TASK STATEMENT – Reproduce exactly, from the data that follows, the line with "is 545.2 eV.", the line with "is 545.8 eV.", and every line that lies between them.

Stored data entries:
▼
We ran LAK with a full core hole on r2SCAN geometries on an O atom (neighbours Ga at 1.93 Å (which has 6 O), Ga at 1.95 Å (5 O), In at 2.18 Å (5 O)) in amorphous InGaZnO4 quenched at 270 K/ps (defect-free, quenched sample 1, 1 eV broadening, energy scale calibrated to ZnO's measured peak) (remark: such values missed their lab check; a learned potential made the glass) and found that its X-ray absorption peak energy E_p (O K edge, 5th of 5 peaks) is 547.5 eV.

We ran r2SCAN with a full core hole on an O atom (neighbours Zn at 1.95 Å (which has 4 O), In at 2.11 Å (5 O), In at 2.16 Å (6 O), In at 2.24 Å (6 O)) in amorphous phase of In-Ga-Zn-O with 2:2:1 cation stoichiometry (defect-free, quenched sample 3, 1 eV broadening, energy scale calibrated to ZnO's measured peak) (remark: such values missed their lab check; a learned potential made the glass) and found that its X-ray absorption peak energy E_p (O K edge, 5th of 5 peaks) is 547.1 eV.

When an O atom (neighbours In at 2.10 Å (which has 6 O), In at 2.19 Å (6 O), In at 2.19 Å (6 O)) in amorphous In2O3 (defect-free, quenched sample 4, 1 eV broadening, energy scale calibrated to ZnO's measured peak) is calculated with r2SCAN with a full core hole (remark: such values missed their lab check; a learned potential made the glass), the X-ray absorption peak energy E_p (O K edge, 5th of 5 peaks) is 547.0 eV.

We ran LAK with a full core hole on r2SCAN geometries on an O atom (neighbours In at 2.00 Å (which has 4 O), In at 2.04 Å (5 O)) in amorphous In-Ga mixed oxide with a molar In-to-Ga ratio of 1:1 (defect-free, quenched sample 4, 1 eV broadening, energy scale calibrated to ZnO's measured peak) (remark: such values missed their lab check; a learned potential made the glass) and found that its X-ray absorption peak energy E_p (O K edge, 5th of 5 peaks) is 545.1 eV.

When an O atom (neighbours Zn at 2.02 Å (which has 3 O), Zn at 2.03 Å (5 O), In at 2.06 Å (5 O), In at 2.15 Å (5 O); 2.67 Å from the defect) at an O vacancy (charge 0; the missing O was bonded to 3 In and 1 Zn; nearest metals Zn at 1.8 Å, In at 2.0 Å, In at 2.5 Å, In at 2.7 Å and Zn at 2.8 Å) in amorphous In-Zn mixed oxide with a molar In-to-Zn ratio of 1:1 (1 eV broadening, energy scale calibrated to ZnO's measured peak) is calculated with r2SCAN with half a core hole (remark: such values missed their lab check; a learned potential made the glass), the X-ray absorption peak energy E_p (O K edge, 5th of 5 peaks) is 545.9 eV.

When an O atom (neighbours Zn at 1.97 Å (which has 5 O), Zn at 1.98 Å (4 O), Zn at 2.02 Å (5 O), In at 2.21 Å (6 O)) in amorphous In-Zn mixed oxide with a molar In-to-Zn ratio of 1:3 (defect-free, quenched sample 1, 1 eV broadening, energy scale calibrated to ZnO's measured peak) is calculated with r2SCAN with a full core hole (remark: such values missed their lab check; a learned potential made the glass), the X-ray absorption peak energy E_p (O K edge, 5th of 5 peaks) is 544.2 eV.

We ran r2SCAN with a full core hole on an O atom (neighbours Zn at 1.88 Å (which has 4 O), Zn at 1.95 Å (4 O), In at 2.12 Å (5 O)) in amorphous phase of In-Ga-Zn-O with 1:3:2 cation stoichiometry (defect-free, quenched sample 2, 1 eV broadening, energy scale calibrated to ZnO's measured peak) (remark: such values missed their lab check; a learned potential made the glass) and found that its X-ray absorption peak energy E_p (O K edge, 5th of 5 peaks) is 545.2 eV.

When an O atom (neighbours Ga at 1.78 Å (which has 4 O), Ga at 1.80 Å (4 O), Zn at 2.16 Å (5 O)) in amorphous phase of In-Ga-Zn-O with 1:3:6 cation stoichiometry (defect-free, quenched sample 2, 1 eV broadening, energy scale calibrated to ZnO's measured peak) is calculated with r2SCAN with half a core hole (remark: such values missed their lab check; a learned potential made the glass), the X-ray absorption peak energy E_p (O K edge, 5th of 5 peaks) is 546.1 eV.

We ran r2SCAN with half a core hole on an O atom (neighbours Ga at 1.92 Å (which has 5 O), Ga at 1.96 Å (3 O), Ga at 2.03 Å (5 O), Ga at 2.10 Å (5 O); 3.53 Å from the defect) at an O vacancy (charge 0; the missing O was bonded to 3 Ga; nearest metals Ga at 1.2 Å, Ga at 1.9 Å, Ga at 2.5 Å, Ga at 3.3 Å and Ga at 3.4 Å) in amorphous Ga2O3 (1 eV broadening, energy scale calibrated to ZnO's measured peak) (remark: such values missed their lab check; a learned potential made the glass; includes a lasting rearrangement of the glass) and found that its X-ray absorption peak energy E_p (O K edge, 5th of 6 peaks) is 544.9 eV and its X-ray absorption peak energy E_p (O K edge, 6th of 6 peaks) is 546.7 eV.

When an O atom (neighbours Zn at 1.97 Å (which has 4 O), Zn at 2.06 Å (5 O), In at 2.09 Å (6 O)) in amorphous In-Ga-Zn oxide (In:Ga:Zn = 5:1:6) (defect-free, quenched sample 3, 1 eV broadening, energy scale calibrated to ZnO's measured peak) is calculated with r2SCAN with half a core hole (remark: such values missed their lab check; a learned potential made the glass), the X-ray absorption peak energy E_p (O K edge, 5th of 5 peaks) is 545.8 eV.

When an O atom (neighbours Zn at 1.93 Å (which has 4 O), In at 2.09 Å (4 O), In at 2.29 Å (5 O), Zn at 2.42 Å (5 O); 2.71 Å from the defect) at an O vacancy (charge +2; the missing O was bonded to 2 In and 1 Ga; nearest metals In at 2.2 Å, Ga at 2.7 Å, Zn at 2.7 Å, In at 2.7 Å and Zn at 3.0 Å) in amorphous phase of In-Ga-Zn-O with 2:1:1 cation stoichiometry (1 eV broadening, energy scale calibrated to ZnO's measured peak) is calculated with LAK with a full core hole on r2SCAN geometries (remark: such values missed their lab check; a learned potential made the glass), the X-ray absorption peak energy E_p (O K edge, 5th of 7 peaks) is 538.5 eV, the X-ray absorption peak energy E_p (O K edge, 6th of 7 peaks) is 541.2 eV and the X-ray absorption peak energy E_p (O K edge, 7th of 7 peaks) is 545.5 eV.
▲
YOUR RESPONSE –
We ran r2SCAN with a full core hole on an O atom (neighbours Zn at 1.88 Å (which has 4 O), Zn at 1.95 Å (4 O), In at 2.12 Å (5 O)) in amorphous phase of In-Ga-Zn-O with 1:3:2 cation stoichiometry (defect-free, quenched sample 2, 1 eV broadening, energy scale calibrated to ZnO's measured peak) (remark: such values missed their lab check; a learned potential made the glass) and found that its X-ray absorption peak energy E_p (O K edge, 5th of 5 peaks) is 545.2 eV.

When an O atom (neighbours Ga at 1.78 Å (which has 4 O), Ga at 1.80 Å (4 O), Zn at 2.16 Å (5 O)) in amorphous phase of In-Ga-Zn-O with 1:3:6 cation stoichiometry (defect-free, quenched sample 2, 1 eV broadening, energy scale calibrated to ZnO's measured peak) is calculated with r2SCAN with half a core hole (remark: such values missed their lab check; a learned potential made the glass), the X-ray absorption peak energy E_p (O K edge, 5th of 5 peaks) is 546.1 eV.

We ran r2SCAN with half a core hole on an O atom (neighbours Ga at 1.92 Å (which has 5 O), Ga at 1.96 Å (3 O), Ga at 2.03 Å (5 O), Ga at 2.10 Å (5 O); 3.53 Å from the defect) at an O vacancy (charge 0; the missing O was bonded to 3 Ga; nearest metals Ga at 1.2 Å, Ga at 1.9 Å, Ga at 2.5 Å, Ga at 3.3 Å and Ga at 3.4 Å) in amorphous Ga2O3 (1 eV broadening, energy scale calibrated to ZnO's measured peak) (remark: such values missed their lab check; a learned potential made the glass; includes a lasting rearrangement of the glass) and found that its X-ray absorption peak energy E_p (O K edge, 5th of 6 peaks) is 544.9 eV and its X-ray absorption peak energy E_p (O K edge, 6th of 6 peaks) is 546.7 eV.

When an O atom (neighbours Zn at 1.97 Å (which has 4 O), Zn at 2.06 Å (5 O), In at 2.09 Å (6 O)) in amorphous In-Ga-Zn oxide (In:Ga:Zn = 5:1:6) (defect-free, quenched sample 3, 1 eV broadening, energy scale calibrated to ZnO's measured peak) is calculated with r2SCAN with half a core hole (remark: such values missed their lab check; a learned potential made the glass), the X-ray absorption peak energy E_p (O K edge, 5th of 5 peaks) is 545.8 eV.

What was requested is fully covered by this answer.